--- Exercise requirements ---
Among the entries below, one stretch runs from the line that contains "Relaxed structures: P-3m1" through the line that contains "Be 7.289 2.111 25.487". Repeat that stretch exactly, ends included, and only that.
[Opening Data to use section]
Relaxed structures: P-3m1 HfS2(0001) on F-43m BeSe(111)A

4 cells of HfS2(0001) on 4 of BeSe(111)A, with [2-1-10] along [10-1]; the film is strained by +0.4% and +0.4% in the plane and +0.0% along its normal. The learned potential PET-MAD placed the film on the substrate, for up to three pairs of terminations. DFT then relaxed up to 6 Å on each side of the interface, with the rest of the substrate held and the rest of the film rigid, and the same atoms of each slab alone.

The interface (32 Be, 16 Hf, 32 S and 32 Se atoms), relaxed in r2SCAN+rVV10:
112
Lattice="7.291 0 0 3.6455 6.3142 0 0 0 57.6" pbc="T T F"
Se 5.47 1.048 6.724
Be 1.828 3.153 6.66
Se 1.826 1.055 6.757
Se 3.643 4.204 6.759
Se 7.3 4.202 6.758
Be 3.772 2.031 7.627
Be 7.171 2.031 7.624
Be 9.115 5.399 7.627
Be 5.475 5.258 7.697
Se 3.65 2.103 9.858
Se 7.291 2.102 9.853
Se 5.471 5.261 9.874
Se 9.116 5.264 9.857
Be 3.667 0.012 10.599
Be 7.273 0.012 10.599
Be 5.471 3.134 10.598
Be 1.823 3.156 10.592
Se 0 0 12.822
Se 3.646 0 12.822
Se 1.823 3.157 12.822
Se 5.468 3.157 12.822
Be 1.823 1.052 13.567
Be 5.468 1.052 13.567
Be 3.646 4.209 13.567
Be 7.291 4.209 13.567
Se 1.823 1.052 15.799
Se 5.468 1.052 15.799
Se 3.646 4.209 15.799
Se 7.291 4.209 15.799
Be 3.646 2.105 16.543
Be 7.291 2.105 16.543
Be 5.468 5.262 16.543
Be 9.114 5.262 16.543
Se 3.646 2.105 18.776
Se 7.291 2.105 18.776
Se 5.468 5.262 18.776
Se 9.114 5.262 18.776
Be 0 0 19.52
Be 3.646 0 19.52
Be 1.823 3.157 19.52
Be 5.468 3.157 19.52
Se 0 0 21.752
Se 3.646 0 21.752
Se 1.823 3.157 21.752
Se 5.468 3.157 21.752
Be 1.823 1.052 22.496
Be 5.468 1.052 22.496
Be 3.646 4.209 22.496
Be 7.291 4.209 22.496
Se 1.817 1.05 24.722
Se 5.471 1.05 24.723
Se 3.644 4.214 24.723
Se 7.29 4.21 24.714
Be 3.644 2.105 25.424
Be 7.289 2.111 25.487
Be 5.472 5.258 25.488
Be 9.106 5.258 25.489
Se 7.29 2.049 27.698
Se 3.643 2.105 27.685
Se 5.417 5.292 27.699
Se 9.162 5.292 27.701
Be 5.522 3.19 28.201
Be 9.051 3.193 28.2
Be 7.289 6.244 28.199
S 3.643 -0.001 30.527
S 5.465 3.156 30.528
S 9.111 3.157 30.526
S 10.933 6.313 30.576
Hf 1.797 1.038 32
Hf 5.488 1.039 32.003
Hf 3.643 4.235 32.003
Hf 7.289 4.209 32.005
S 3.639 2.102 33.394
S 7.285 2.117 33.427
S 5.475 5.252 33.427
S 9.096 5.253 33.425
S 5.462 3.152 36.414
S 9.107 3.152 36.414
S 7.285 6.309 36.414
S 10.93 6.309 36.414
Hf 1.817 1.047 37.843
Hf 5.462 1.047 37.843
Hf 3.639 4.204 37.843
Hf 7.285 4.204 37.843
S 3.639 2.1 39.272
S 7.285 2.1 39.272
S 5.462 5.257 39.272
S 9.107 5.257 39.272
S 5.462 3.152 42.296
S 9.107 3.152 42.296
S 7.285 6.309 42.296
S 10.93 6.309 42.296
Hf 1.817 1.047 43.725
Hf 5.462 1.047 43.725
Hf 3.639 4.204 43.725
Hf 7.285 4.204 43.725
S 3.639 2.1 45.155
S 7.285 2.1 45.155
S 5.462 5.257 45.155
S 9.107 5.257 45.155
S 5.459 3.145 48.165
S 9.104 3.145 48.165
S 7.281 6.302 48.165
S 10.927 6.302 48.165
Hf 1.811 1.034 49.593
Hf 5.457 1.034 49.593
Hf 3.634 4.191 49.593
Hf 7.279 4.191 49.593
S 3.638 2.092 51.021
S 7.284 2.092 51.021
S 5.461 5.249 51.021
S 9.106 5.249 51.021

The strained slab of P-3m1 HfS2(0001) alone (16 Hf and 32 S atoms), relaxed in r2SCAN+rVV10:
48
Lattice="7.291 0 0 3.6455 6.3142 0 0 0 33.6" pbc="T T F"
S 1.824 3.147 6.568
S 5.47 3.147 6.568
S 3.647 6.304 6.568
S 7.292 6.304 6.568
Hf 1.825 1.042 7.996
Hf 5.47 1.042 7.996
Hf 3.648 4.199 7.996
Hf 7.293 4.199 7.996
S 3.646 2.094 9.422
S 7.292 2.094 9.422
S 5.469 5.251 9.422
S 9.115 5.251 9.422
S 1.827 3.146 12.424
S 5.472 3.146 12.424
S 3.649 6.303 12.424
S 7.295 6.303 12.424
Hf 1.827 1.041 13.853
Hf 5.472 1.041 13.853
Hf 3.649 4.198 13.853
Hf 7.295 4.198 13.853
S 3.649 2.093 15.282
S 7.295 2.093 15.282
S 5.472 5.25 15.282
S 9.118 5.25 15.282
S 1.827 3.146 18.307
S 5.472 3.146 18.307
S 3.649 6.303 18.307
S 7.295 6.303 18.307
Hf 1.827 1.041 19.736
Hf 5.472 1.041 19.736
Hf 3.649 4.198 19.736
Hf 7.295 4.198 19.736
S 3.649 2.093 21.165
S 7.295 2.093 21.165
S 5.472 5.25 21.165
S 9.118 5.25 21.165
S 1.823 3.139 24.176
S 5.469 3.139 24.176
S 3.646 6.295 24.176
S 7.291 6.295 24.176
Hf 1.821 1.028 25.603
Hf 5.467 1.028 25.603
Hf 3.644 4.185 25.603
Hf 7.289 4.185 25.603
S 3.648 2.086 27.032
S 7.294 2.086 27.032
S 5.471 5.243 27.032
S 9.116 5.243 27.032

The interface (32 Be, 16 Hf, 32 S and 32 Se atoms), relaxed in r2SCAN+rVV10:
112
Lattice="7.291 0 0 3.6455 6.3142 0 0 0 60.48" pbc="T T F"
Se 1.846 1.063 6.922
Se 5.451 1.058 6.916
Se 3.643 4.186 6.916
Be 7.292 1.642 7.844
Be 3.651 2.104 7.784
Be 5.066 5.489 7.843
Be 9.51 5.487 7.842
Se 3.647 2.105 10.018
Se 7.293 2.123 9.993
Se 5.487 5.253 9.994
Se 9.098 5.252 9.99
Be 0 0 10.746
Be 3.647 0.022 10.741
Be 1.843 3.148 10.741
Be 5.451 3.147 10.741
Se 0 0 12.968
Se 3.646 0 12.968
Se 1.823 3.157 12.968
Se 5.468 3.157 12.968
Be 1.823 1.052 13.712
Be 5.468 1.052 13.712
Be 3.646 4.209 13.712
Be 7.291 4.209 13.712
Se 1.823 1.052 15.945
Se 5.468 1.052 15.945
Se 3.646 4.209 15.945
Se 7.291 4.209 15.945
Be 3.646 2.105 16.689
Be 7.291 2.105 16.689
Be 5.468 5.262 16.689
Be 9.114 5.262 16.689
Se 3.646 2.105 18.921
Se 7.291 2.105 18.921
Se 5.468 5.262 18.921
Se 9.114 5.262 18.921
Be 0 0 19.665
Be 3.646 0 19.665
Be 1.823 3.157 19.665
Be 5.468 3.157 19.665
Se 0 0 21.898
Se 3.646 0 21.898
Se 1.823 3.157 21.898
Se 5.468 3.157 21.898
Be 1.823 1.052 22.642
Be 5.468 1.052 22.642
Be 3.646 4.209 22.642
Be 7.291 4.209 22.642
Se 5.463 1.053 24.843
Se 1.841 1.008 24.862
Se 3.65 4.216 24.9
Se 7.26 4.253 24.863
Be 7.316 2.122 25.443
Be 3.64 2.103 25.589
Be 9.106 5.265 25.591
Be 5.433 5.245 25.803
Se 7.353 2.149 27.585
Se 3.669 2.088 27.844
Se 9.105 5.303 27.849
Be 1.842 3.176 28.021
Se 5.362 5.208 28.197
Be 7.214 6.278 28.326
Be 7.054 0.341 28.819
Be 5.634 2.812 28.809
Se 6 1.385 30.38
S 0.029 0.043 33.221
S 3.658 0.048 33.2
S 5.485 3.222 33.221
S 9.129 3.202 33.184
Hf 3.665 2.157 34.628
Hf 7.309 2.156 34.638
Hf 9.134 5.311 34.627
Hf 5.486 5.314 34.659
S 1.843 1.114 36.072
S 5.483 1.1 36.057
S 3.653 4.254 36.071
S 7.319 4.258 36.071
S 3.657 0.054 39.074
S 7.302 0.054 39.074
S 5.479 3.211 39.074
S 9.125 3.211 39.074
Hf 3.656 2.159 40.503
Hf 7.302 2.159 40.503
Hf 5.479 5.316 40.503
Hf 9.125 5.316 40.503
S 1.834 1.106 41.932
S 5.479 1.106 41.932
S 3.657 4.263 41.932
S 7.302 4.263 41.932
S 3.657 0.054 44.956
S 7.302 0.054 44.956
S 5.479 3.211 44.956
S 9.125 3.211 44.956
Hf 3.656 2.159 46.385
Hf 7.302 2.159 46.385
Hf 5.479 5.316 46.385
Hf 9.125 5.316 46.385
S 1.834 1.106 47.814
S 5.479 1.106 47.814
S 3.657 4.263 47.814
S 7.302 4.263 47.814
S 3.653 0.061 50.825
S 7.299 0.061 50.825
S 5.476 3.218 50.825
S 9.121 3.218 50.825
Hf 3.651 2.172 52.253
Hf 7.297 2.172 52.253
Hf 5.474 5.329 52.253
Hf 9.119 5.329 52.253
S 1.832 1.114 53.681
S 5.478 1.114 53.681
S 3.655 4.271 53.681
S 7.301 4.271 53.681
[Closing Data to use section]
[Opening Data to use section]
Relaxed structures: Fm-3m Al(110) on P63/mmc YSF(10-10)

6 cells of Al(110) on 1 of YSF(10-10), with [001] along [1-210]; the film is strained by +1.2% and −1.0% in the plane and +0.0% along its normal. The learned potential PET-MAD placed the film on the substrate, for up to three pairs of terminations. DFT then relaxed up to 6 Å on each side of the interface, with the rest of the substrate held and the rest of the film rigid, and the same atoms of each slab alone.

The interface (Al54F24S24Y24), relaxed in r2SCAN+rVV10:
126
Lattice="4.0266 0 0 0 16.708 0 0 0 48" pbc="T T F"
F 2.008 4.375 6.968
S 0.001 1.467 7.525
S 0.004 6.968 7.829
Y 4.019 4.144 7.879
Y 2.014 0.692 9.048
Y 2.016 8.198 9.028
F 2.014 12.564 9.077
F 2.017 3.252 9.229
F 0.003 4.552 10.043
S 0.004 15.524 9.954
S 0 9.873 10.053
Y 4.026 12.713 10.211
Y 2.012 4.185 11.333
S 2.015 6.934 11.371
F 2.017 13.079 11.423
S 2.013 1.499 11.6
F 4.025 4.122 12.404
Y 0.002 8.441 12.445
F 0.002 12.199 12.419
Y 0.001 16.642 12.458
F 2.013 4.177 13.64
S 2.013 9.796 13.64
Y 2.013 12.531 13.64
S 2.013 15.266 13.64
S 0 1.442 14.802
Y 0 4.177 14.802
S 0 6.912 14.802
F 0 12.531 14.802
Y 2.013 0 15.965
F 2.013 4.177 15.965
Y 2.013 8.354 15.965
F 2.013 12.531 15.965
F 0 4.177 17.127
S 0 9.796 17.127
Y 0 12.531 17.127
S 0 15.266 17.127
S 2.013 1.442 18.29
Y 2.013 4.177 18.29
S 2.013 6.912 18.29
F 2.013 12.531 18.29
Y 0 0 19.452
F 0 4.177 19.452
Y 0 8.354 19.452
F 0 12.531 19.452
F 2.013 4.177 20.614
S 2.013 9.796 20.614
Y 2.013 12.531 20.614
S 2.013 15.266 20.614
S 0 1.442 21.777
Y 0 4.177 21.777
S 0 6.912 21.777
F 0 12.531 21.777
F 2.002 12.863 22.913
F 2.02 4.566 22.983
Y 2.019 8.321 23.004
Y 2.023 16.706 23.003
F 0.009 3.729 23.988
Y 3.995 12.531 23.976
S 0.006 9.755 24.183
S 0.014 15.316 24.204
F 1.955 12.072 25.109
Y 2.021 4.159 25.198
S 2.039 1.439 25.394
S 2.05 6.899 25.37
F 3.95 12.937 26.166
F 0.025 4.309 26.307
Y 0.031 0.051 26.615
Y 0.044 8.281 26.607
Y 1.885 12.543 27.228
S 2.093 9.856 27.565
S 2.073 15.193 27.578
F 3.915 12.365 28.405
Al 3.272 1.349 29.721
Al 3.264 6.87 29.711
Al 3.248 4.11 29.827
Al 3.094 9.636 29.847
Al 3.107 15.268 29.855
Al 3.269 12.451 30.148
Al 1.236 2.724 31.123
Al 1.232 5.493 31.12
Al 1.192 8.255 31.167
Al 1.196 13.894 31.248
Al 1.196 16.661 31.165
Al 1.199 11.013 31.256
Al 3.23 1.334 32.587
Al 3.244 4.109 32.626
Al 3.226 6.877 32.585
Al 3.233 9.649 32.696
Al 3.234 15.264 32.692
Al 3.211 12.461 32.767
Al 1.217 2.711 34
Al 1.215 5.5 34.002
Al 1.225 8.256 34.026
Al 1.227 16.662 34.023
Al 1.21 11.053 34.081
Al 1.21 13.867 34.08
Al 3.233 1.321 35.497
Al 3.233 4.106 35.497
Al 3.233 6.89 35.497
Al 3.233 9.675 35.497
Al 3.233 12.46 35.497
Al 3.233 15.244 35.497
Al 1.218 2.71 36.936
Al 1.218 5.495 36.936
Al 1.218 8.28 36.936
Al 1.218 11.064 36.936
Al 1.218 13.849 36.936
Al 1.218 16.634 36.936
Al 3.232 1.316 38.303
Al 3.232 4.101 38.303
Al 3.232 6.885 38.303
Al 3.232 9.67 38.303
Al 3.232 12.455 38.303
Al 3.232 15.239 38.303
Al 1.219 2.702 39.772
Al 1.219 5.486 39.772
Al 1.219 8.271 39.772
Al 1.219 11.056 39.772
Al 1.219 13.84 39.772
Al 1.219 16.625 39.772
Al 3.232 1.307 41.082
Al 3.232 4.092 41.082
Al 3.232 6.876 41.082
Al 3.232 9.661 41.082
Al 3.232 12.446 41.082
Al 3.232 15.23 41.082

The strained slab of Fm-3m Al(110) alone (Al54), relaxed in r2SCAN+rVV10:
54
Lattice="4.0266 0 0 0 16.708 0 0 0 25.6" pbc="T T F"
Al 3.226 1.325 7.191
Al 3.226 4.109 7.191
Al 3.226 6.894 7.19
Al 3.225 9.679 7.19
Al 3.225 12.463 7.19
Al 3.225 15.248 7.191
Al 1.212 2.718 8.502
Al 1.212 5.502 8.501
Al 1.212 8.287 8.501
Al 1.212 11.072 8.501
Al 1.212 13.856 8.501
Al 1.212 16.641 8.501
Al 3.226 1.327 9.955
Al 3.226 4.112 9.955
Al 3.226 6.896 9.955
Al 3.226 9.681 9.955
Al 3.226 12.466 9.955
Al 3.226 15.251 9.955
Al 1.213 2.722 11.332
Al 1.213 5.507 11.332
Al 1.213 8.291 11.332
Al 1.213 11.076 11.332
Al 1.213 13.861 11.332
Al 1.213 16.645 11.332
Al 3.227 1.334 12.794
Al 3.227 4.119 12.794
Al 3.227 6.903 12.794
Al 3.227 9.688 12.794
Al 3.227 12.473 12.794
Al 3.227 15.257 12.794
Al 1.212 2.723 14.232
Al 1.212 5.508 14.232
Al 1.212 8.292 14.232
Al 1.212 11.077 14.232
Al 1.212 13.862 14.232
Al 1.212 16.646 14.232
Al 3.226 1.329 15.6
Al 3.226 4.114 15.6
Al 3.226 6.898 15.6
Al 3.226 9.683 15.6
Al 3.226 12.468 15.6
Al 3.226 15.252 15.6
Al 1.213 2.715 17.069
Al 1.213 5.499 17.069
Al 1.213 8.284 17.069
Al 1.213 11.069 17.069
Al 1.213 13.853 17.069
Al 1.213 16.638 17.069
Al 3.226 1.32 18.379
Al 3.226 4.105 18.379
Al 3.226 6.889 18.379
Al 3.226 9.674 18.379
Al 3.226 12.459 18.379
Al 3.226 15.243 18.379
[Closing Data to use section]
[Opening Data to use section]
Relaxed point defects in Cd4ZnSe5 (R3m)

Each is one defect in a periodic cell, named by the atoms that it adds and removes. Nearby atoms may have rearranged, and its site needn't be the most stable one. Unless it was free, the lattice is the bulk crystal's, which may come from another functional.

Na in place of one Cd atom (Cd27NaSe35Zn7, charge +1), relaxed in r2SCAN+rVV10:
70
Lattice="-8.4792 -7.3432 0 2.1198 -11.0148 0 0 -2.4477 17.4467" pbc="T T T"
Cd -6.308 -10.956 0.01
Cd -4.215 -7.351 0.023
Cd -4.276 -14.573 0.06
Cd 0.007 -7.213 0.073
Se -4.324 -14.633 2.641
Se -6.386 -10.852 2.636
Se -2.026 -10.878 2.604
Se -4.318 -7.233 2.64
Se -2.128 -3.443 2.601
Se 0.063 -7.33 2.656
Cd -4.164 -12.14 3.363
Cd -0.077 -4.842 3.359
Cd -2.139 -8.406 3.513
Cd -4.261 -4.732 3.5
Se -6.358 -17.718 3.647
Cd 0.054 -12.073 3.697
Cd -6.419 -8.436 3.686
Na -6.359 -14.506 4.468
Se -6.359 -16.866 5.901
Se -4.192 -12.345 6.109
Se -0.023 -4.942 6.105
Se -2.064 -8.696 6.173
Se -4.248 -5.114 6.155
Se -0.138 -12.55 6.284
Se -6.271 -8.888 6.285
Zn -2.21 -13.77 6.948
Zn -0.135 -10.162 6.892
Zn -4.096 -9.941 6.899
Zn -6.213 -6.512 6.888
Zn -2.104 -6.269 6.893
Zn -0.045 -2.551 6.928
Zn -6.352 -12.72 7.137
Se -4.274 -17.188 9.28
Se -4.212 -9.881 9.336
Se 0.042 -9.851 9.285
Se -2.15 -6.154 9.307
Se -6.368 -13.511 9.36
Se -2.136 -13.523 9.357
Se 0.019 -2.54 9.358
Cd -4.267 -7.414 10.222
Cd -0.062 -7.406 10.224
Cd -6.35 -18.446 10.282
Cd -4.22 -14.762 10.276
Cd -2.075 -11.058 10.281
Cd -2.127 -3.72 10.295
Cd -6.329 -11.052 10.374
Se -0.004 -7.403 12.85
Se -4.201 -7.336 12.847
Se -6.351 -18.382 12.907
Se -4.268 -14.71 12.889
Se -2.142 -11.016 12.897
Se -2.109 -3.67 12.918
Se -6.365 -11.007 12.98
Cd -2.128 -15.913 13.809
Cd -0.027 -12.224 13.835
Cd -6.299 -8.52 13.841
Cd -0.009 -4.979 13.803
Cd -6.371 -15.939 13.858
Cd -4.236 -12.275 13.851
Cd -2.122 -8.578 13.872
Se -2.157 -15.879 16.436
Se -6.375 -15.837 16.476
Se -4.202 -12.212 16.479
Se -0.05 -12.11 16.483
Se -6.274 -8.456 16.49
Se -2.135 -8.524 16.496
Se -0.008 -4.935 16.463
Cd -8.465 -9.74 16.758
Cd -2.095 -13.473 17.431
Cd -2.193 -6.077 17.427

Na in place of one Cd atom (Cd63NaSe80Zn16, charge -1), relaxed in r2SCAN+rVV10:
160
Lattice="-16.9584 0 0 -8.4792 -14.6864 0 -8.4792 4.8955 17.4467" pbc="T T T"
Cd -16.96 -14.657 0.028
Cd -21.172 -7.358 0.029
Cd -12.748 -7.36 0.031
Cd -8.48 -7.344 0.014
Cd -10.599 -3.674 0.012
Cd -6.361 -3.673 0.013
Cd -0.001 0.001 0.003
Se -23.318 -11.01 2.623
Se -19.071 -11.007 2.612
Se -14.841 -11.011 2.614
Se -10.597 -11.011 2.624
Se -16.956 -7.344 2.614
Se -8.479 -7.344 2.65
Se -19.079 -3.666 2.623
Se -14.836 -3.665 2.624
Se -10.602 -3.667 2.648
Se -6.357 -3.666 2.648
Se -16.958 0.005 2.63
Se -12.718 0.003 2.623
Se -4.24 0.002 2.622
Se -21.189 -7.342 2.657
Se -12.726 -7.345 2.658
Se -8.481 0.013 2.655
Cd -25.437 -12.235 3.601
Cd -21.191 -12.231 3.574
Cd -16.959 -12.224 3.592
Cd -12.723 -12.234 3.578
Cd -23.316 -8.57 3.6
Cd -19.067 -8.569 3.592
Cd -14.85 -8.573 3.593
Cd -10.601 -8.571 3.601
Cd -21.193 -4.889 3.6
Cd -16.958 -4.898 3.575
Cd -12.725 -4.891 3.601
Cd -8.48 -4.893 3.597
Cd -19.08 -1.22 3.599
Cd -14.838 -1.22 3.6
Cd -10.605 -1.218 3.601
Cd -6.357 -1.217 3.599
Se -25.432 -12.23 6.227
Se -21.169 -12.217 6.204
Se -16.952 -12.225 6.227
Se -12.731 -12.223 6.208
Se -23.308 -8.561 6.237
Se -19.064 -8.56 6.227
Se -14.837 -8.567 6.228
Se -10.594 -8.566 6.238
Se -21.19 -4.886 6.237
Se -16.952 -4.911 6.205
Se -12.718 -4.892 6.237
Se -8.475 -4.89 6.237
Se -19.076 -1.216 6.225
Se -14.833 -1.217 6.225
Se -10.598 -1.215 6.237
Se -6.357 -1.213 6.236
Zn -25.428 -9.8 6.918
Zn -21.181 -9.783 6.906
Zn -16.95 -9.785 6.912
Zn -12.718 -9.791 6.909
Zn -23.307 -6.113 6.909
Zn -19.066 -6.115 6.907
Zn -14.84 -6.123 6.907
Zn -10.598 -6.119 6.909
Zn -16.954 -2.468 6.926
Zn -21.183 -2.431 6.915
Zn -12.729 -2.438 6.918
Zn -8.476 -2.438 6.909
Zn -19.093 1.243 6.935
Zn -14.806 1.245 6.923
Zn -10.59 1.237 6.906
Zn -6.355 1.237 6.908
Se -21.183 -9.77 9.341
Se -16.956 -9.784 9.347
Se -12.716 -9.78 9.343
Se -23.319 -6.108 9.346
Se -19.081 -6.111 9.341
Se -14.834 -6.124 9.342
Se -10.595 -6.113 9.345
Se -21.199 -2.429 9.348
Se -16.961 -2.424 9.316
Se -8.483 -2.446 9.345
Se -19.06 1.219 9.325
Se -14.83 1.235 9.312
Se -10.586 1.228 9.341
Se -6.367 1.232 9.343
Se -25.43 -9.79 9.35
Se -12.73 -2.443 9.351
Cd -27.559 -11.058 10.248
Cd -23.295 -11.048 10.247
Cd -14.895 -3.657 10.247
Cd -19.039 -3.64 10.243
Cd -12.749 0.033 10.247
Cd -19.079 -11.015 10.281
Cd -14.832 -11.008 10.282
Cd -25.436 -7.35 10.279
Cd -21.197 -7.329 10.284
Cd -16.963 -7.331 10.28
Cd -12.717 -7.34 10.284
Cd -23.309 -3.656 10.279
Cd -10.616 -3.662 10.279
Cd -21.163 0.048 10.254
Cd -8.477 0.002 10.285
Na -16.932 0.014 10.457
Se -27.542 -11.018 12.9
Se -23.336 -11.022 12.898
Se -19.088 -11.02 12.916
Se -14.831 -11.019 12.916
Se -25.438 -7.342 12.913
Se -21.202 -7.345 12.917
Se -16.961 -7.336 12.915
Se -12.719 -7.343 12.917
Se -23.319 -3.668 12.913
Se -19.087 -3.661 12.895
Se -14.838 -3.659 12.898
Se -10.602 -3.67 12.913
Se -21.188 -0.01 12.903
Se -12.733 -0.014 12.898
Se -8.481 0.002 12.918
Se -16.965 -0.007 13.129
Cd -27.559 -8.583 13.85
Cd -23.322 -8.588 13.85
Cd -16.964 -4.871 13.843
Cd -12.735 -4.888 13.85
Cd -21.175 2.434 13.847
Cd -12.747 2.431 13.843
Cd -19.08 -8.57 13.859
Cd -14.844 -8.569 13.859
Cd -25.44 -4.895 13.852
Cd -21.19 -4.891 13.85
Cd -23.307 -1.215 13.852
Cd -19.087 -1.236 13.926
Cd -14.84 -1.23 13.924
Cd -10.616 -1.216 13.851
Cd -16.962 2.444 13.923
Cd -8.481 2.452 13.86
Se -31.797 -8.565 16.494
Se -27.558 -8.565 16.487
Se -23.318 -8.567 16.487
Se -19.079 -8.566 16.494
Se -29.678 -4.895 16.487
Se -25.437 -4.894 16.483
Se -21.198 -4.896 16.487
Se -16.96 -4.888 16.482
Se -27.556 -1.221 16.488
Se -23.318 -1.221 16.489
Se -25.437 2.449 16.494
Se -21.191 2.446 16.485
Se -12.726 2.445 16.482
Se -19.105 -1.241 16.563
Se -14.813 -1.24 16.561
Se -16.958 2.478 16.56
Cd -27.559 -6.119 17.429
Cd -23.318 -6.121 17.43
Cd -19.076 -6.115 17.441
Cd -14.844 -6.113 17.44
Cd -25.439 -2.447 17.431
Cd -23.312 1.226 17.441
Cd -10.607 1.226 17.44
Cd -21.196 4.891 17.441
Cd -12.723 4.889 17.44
[Closing Data to use section]
--- Answer area ---
Relaxed structures: P-3m1 HfS2(0001) on F-43m BeSe(111)A

4 cells of HfS2(0001) on 4 of BeSe(111)A, with [2-1-10] along [10-1]; the film is strained by +0.4% and +0.4% in the plane and +0.0% along its normal. The learned potential PET-MAD placed the film on the substrate, for up to three pairs of terminations. DFT then relaxed up to 6 Å on each side of the interface, with the rest of the substrate held and the rest of the film rigid, and the same atoms of each slab alone.

The interface (32 Be, 16 Hf, 32 S and 32 Se atoms), relaxed in r2SCAN+rVV10:
112
Lattice="7.291 0 0 3.6455 6.3142 0 0 0 57.6" pbc="T T F"
Se 5.47 1.048 6.724
Be 1.828 3.153 6.66
Se 1.826 1.055 6.757
Se 3.643 4.204 6.759
Se 7.3 4.202 6.758
Be 3.772 2.031 7.627
Be 7.171 2.031 7.624
Be 9.115 5.399 7.627
Be 5.475 5.258 7.697
Se 3.65 2.103 9.858
Se 7.291 2.102 9.853
Se 5.471 5.261 9.874
Se 9.116 5.264 9.857
Be 3.667 0.012 10.599
Be 7.273 0.012 10.599
Be 5.471 3.134 10.598
Be 1.823 3.156 10.592
Se 0 0 12.822
Se 3.646 0 12.822
Se 1.823 3.157 12.822
Se 5.468 3.157 12.822
Be 1.823 1.052 13.567
Be 5.468 1.052 13.567
Be 3.646 4.209 13.567
Be 7.291 4.209 13.567
Se 1.823 1.052 15.799
Se 5.468 1.052 15.799
Se 3.646 4.209 15.799
Se 7.291 4.209 15.799
Be 3.646 2.105 16.543
Be 7.291 2.105 16.543
Be 5.468 5.262 16.543
Be 9.114 5.262 16.543
Se 3.646 2.105 18.776
Se 7.291 2.105 18.776
Se 5.468 5.262 18.776
Se 9.114 5.262 18.776
Be 0 0 19.52
Be 3.646 0 19.52
Be 1.823 3.157 19.52
Be 5.468 3.157 19.52
Se 0 0 21.752
Se 3.646 0 21.752
Se 1.823 3.157 21.752
Se 5.468 3.157 21.752
Be 1.823 1.052 22.496
Be 5.468 1.052 22.496
Be 3.646 4.209 22.496
Be 7.291 4.209 22.496
Se 1.817 1.05 24.722
Se 5.471 1.05 24.723
Se 3.644 4.214 24.723
Se 7.29 4.21 24.714
Be 3.644 2.105 25.424
Be 7.289 2.111 25.487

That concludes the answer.